## What you have to do
A single number is required: how many lines below include the string "formation".

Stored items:
DFT results

Task: estimate the PET-OMat-S (machine-learned potential) result for a neutral La vacancy (site 1 of 2) in La2Cd2PSbO2 (P4mm) (32-atom cell, from the pure elements).
Answer: E_f 6.3 eV

Task: estimate the r²SCAN result for H₂MnSeO₅ (C2/c) (remark: not the ground state).
Answer: lattice parameter a 7.092 Å, lattice constant b 8.252 Å and c-axis lattice parameter 7.870 Å

Task: estimate the OFR2 result for a (010)-oriented surface of Sr₂ZnGeN (P2₁/m) (9.4 Å thin film).
Answer: electronic DOS in a window of about ±0.2 eV centered on the Fermi energy 0.731 states/eV per atom

Task: estimate the PBEsol result for the point defect Mo_{Fe} (next to 4 Fe and 8 Ni) in Fe₅Pt₂PdNi₂ (P4mm) (with 20% molybdenum).
Answer: electronic DOS in a window of about ±0.4 eV centered on the Fermi energy 0.883 states/eV per atom, degree of spin polarisation around EF -29.50 %, total magnetic moment per cell 12.82 μ_B and largest local magnetic moment (spin contribution) 2.831 μ_B

Task: estimate the HSE06+D3 result for Bi₄Sb₂Se₉ (P-1).
Answer: mass per unit volume 6.929 g/cc, mean NN distance 2.805 Å, lattice parameter a 7.097 Å, lattice constant b 7.100 Å, c-axis lattice parameter 10.11 Å and average distance from Bi to its 6 nearest neighbors 2.946 Å

Q: What does r²SCAN give for the (10-10) surface of Zr2Co3Al (P63/mmc) (8.7 Å film)?
A: The mean NN distance is 2.492 Å, the geometric slab thickness excluding atomic radii is 7.337 Å and the shortest nearest-neighbor distance is 2.273 Å.

Q: What does r²SCAN give for CrB-type MnB?
A: The electronic DOS in a window of about ±0.4 eV centered on the Fermi energy is 0.352 states/eV per atom, the degree of spin polarisation around EF is 7.80 % and the largest local magnetic moment (spin contribution) is 2.234 μ_B.

Task: estimate the PBEsol result for the point defect As_{P} in UPTe (I4/mmm) (1 out of 10).
Answer: lattice parameter a 4.025 Å, c-axis lattice parameter 16.52 Å, average nearest-neighbor distance at the 8-coordinate dopant site 2.824 Å and relative change in volume per atom 0.642 %

Q: What does PBEsol give for Sr₂IrO₃ (Immm)?
A: The elastic Debye temperature θD is 399.1 K.

Q: What does LDA give for a (100)-oriented surface of Sr₂Pt₂Pd₂P₃ (I-4m2) (8.3 Å thin film)?
A: The workfunction is 3.6 eV.

Task: estimate the r²SCAN+SOC result for the (110) surface of LaYPt2 (Amm2) (10.2 Å film).
Answer: calculated E_gap 0.0 eV

Task: estimate the r²SCAN result for the point defect Baᵢ⁰ in Ba₈SrPt₄ (P-1) (26-atom simulation cell).
Answer: electronic DOS in a window of about ±0.4 eV centered on the Fermi energy 0.736 states/eV per atom

Task: estimate the mBEEF result for the point defect Ge_{Cu} in cuprite (Cu₂O) (with 6.25% germanium) (remark: doubtful).
Answer: total magnetic moment per cell 0.358 μ_B and largest local magnetic moment (spin contribution) 0.062 μ_B

Q: What does PBEsol give for Mg₃Ir₂PtIn₃ (P-62m)?
A: The formation energy is -0.3 eV atom⁻¹.

Q: What does r²SCAN give for the point defect S_{I} (4-fold site) in BaI₂ (P31m) (1 out of 18)?
A: The total magnetic moment per cell is 0.995 μ_B and the largest local magnetic moment (spin contribution) is 0.397 μ_B.

Q: What does GAM give for perovskite LaNiO₃ (R-3c)?
A: The electronic DOS in a window of about ±0.4 eV centered on the Fermi energy is 0.473 states/eV per atom.

Task: estimate the WC result for the point defect Pd_{Cu} (next to 4 Ag and 8 Cu) in AgCu₃ (C2/m) (with 8.33% palladium).
Answer: electronic DOS in a window of about ±0.4 eV centered on the Fermi energy 0.299 states/eV per atom

Task: estimate the LDA result for the point defect Fr_{Tl}⁰ in Fr₄TlF₅ (I4) (pure-element reservoirs, 40-atom supercell) (remark: doubtful: it includes the strain energy of another functional's geometry).
Answer: E_f -2.2 eV

Task: estimate the r²SCAN result for a (0001)-oriented surface of Au₂SnSb₂ (R-3m) (8.0 Å thin film).
Answer: workfunction 4.4 eV

Q: What does BEEF-vdW give for a (100)-oriented surface of Cs₂SrPb₂Se₄ (C2/m) (8.3 Å thin film) (remark: doubtful: it includes the strain energy of another functional's geometry)?
A: The surface formation energy is 0.2 J m⁻².

Task: estimate the PBEsol result for HfTiSi (P4/nmm) (remark: without LO-TO splitting).
Answer: ω_max(Γ) 366 1/cm

Task: estimate the r²SCAN result for IrNiCu4 (P4/mmm).
Answer: lattice parameter a 2.596 Å, c-axis lattice parameter 10.54 Å, mass per unit volume 11.80 g/cc, mean NN distance 2.504 Å and shortest nearest-neighbor distance 2.462 Å

Q: What does PBEsol give for the point defect Hf_{Ca} in CaAgCu₄ (F-43m) (1 out of 4)?
A: The electronic DOS in a window of about ±0.4 eV centered on the Fermi energy is 0.465 states/eV per atom.

Q: What does r²SCAN give for Ba₂GaSnAs (P2₁/m)?
A: The volume per atom is 36 Å^3/atom.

## Output of the task
2